## REQUIRED ACTION
Give again, word for word, each line below starting at the one that contains "According to PBE, α-NiS" and ending at the one that contains "According to r2SCAN, an".

(Dataset entries)
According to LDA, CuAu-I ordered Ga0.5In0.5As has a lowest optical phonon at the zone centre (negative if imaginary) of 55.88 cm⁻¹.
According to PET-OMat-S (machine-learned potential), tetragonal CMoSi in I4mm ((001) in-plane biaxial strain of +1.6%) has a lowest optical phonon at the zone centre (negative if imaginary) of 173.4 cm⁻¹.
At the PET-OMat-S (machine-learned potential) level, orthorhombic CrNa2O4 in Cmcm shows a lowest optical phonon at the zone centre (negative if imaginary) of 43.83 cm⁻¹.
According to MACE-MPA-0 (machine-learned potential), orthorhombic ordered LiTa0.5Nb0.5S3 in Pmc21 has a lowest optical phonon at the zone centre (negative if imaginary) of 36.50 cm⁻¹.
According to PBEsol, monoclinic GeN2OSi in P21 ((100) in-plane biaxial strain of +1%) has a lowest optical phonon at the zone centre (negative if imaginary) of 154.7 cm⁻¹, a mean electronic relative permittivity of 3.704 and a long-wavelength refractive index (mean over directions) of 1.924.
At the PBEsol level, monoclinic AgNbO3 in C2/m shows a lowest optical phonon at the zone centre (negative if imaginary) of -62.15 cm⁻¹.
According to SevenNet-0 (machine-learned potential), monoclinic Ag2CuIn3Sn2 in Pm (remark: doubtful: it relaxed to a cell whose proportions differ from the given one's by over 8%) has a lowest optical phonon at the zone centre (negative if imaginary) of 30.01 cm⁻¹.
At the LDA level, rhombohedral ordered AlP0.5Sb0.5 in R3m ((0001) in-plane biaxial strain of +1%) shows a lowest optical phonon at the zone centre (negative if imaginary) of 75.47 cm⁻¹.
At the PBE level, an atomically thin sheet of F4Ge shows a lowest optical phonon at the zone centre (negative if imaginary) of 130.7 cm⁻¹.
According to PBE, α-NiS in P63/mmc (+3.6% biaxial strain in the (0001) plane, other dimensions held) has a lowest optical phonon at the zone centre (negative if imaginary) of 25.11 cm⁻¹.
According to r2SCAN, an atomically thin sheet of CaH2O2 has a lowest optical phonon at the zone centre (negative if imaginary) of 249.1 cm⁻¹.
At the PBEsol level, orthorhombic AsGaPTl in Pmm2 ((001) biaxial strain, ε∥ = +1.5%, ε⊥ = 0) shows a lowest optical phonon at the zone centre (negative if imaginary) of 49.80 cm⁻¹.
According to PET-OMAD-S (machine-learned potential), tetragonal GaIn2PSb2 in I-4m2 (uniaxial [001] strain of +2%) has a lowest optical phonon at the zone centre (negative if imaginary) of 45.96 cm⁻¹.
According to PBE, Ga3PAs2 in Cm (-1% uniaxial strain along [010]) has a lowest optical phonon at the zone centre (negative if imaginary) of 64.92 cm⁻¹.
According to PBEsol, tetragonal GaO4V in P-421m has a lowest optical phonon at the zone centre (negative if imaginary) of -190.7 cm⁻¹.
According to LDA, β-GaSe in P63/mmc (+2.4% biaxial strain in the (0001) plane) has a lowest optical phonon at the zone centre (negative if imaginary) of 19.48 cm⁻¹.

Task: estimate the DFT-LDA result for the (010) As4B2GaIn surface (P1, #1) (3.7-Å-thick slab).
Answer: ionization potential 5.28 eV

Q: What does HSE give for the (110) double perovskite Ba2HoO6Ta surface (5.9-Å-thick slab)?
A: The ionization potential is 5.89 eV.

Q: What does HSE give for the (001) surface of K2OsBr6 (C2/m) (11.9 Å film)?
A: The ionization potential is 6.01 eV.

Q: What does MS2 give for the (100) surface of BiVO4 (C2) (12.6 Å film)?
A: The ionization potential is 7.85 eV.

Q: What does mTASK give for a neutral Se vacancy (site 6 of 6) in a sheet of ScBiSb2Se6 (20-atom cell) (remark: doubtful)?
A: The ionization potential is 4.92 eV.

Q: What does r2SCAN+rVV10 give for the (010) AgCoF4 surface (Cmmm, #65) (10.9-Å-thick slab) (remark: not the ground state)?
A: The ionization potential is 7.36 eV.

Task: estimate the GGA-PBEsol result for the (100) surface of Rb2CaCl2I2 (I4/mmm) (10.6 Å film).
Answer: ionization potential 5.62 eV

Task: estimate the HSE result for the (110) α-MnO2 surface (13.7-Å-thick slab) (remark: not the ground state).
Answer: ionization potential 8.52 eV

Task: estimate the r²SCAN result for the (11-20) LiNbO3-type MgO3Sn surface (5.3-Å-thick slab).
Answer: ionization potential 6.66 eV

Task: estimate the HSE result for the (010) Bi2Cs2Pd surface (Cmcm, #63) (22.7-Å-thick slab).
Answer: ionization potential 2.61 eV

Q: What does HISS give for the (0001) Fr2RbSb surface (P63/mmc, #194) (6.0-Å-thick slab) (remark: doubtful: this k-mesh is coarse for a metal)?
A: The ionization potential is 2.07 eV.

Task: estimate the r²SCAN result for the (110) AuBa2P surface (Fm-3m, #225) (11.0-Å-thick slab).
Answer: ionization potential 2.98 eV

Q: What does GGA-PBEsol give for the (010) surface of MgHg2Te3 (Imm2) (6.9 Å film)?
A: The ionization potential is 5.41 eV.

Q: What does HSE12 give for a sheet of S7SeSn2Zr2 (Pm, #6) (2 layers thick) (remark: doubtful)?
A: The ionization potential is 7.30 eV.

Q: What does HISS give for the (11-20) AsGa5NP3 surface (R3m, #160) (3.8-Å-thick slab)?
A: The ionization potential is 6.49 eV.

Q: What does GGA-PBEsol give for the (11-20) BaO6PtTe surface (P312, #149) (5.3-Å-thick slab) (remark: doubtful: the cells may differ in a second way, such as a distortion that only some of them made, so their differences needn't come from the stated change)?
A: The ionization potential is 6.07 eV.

## SOLVED EXERCISE
According to PBE, α-NiS in P63/mmc (+3.6% biaxial strain in the (0001) plane, other dimensions held) has a lowest optical phonon at the zone centre (negative if imaginary) of 25.11 cm⁻¹.
According to r2SCAN, an atomically thin sheet of CaH2O2 has a lowest optical phonon at the zone centre (negative if imaginary) of 249.1 cm⁻¹.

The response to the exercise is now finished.